## Task prompt:
In the records below, find the line holding "E<sub>sub</sub> 1.18 eV" and the line holding "E<sub>sub</sub> -5.01 eV". Set down both, with every line between them, exactly.
[[ Provided material open ]]
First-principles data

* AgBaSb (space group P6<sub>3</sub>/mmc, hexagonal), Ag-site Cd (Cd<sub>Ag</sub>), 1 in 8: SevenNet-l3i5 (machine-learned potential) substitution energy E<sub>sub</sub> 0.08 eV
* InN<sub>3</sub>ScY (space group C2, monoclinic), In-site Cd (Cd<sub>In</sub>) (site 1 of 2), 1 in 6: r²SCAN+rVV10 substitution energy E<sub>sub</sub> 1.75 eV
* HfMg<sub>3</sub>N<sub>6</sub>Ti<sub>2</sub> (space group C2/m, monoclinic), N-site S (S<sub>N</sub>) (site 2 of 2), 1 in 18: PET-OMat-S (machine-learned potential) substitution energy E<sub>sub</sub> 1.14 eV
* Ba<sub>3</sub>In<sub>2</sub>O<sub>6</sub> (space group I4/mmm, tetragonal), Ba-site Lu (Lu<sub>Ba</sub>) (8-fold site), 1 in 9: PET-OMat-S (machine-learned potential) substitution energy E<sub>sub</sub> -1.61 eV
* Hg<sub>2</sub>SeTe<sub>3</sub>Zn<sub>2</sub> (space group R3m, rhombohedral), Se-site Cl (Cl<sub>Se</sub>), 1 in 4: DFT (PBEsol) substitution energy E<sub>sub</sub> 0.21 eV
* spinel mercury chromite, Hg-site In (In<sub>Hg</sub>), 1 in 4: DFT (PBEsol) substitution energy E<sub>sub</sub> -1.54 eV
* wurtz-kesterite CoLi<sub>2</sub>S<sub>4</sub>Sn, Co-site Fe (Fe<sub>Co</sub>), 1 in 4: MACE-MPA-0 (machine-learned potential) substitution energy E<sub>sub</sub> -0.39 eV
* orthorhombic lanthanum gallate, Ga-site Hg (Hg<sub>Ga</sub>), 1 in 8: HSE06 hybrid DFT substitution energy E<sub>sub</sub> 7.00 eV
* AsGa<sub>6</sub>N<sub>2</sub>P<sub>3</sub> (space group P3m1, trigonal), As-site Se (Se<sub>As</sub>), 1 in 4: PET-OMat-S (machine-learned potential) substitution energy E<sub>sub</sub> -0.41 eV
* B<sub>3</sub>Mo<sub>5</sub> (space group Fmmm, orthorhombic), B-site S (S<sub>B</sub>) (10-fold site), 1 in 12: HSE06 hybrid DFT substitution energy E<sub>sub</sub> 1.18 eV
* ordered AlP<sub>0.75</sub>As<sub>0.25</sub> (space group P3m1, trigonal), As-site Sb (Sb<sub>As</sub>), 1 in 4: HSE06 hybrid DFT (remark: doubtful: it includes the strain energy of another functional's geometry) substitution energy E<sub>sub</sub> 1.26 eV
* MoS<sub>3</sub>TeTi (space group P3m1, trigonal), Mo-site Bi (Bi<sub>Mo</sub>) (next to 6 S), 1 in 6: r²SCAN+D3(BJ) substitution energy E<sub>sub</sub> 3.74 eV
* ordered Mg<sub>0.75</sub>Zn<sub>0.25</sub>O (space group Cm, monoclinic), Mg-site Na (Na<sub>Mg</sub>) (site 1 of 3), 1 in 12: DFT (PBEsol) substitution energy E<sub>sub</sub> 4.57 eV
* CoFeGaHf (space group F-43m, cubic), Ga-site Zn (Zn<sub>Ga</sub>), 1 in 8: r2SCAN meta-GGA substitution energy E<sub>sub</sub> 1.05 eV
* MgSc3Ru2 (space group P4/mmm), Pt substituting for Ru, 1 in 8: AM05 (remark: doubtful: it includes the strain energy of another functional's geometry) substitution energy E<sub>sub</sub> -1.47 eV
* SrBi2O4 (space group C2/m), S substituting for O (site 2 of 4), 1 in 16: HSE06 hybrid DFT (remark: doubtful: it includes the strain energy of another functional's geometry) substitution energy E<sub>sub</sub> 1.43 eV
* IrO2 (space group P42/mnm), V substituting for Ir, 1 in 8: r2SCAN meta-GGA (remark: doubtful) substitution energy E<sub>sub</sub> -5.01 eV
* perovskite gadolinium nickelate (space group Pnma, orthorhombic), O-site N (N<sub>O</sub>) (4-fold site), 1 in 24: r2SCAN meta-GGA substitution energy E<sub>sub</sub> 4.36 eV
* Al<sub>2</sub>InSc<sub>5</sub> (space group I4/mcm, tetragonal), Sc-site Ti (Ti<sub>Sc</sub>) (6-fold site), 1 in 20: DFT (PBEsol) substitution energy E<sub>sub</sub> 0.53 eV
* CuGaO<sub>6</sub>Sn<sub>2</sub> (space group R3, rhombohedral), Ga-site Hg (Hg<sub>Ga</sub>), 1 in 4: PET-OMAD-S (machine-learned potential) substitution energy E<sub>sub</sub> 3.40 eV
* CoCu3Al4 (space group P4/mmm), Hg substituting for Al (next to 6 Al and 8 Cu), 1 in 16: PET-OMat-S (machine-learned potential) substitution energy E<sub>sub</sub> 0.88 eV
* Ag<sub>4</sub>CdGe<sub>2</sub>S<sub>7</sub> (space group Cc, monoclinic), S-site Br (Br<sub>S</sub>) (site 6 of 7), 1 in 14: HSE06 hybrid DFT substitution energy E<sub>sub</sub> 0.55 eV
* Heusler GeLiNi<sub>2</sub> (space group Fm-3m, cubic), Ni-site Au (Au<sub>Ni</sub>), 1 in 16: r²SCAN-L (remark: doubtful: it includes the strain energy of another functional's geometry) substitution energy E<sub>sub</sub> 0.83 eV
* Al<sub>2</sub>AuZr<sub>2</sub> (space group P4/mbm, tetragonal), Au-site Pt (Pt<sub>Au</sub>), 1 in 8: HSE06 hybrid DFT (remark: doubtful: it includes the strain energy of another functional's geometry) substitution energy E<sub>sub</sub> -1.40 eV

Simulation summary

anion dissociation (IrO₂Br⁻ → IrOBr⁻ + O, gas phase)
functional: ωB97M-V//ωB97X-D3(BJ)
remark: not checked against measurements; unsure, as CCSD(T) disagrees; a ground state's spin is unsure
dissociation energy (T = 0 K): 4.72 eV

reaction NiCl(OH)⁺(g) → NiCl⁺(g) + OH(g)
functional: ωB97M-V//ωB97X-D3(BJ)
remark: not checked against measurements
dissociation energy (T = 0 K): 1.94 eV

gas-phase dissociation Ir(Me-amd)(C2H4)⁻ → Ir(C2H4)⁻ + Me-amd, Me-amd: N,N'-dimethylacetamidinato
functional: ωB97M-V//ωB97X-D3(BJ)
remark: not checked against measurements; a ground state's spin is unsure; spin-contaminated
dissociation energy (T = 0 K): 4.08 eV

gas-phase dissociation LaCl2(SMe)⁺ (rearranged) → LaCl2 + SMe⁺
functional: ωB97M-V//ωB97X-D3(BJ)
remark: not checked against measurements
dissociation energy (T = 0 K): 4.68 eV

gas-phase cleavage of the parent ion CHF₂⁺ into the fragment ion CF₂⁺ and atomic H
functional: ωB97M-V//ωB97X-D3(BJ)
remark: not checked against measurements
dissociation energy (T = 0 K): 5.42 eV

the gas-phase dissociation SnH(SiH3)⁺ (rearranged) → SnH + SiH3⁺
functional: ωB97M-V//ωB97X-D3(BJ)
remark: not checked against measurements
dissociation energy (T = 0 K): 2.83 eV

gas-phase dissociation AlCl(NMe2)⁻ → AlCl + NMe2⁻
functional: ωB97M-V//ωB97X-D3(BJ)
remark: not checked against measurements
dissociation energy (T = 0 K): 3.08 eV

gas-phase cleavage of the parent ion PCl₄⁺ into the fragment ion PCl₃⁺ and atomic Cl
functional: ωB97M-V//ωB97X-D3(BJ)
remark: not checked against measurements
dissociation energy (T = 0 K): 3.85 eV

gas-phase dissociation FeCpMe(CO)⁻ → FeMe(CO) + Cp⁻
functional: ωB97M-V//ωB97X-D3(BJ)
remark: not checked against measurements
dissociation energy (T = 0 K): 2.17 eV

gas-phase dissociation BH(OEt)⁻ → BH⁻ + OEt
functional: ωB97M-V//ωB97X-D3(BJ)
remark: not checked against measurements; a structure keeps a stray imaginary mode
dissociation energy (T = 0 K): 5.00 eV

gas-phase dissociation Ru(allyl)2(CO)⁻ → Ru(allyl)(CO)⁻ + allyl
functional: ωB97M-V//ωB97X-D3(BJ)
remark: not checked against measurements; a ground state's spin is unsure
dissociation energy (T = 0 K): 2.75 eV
[[ Provided material closed ]]
## Output:
* B<sub>3</sub>Mo<sub>5</sub> (space group Fmmm, orthorhombic), B-site S (S<sub>B</sub>) (10-fold site), 1 in 12: HSE06 hybrid DFT substitution energy E<sub>sub</sub> 1.18 eV
* ordered AlP<sub>0.75</sub>As<sub>0.25</sub> (space group P3m1, trigonal), As-site Sb (Sb<sub>As</sub>), 1 in 4: HSE06 hybrid DFT (remark: doubtful: it includes the strain energy of another functional's geometry) substitution energy E<sub>sub</sub> 1.26 eV
* MoS<sub>3</sub>TeTi (space group P3m1, trigonal), Mo-site Bi (Bi<sub>Mo</sub>) (next to 6 S), 1 in 6: r²SCAN+D3(BJ) substitution energy E<sub>sub</sub> 3.74 eV
* ordered Mg<sub>0.75</sub>Zn<sub>0.25</sub>O (space group Cm, monoclinic), Mg-site Na (Na<sub>Mg</sub>) (site 1 of 3), 1 in 12: DFT (PBEsol) substitution energy E<sub>sub</sub> 4.57 eV
* CoFeGaHf (space group F-43m, cubic), Ga-site Zn (Zn<sub>Ga</sub>), 1 in 8: r2SCAN meta-GGA substitution energy E<sub>sub</sub> 1.05 eV
* MgSc3Ru2 (space group P4/mmm), Pt substituting for Ru, 1 in 8: AM05 (remark: doubtful: it includes the strain energy of another functional's geometry) substitution energy E<sub>sub</sub> -1.47 eV
* SrBi2O4 (space group C2/m), S substituting for O (site 2 of 4), 1 in 16: HSE06 hybrid DFT (remark: doubtful: it includes the strain energy of another functional's geometry) substitution energy E<sub>sub</sub> 1.43 eV
* IrO2 (space group P42/mnm), V substituting for Ir, 1 in 8: r2SCAN meta-GGA (remark: doubtful) substitution energy E<sub>sub</sub> -5.01 eV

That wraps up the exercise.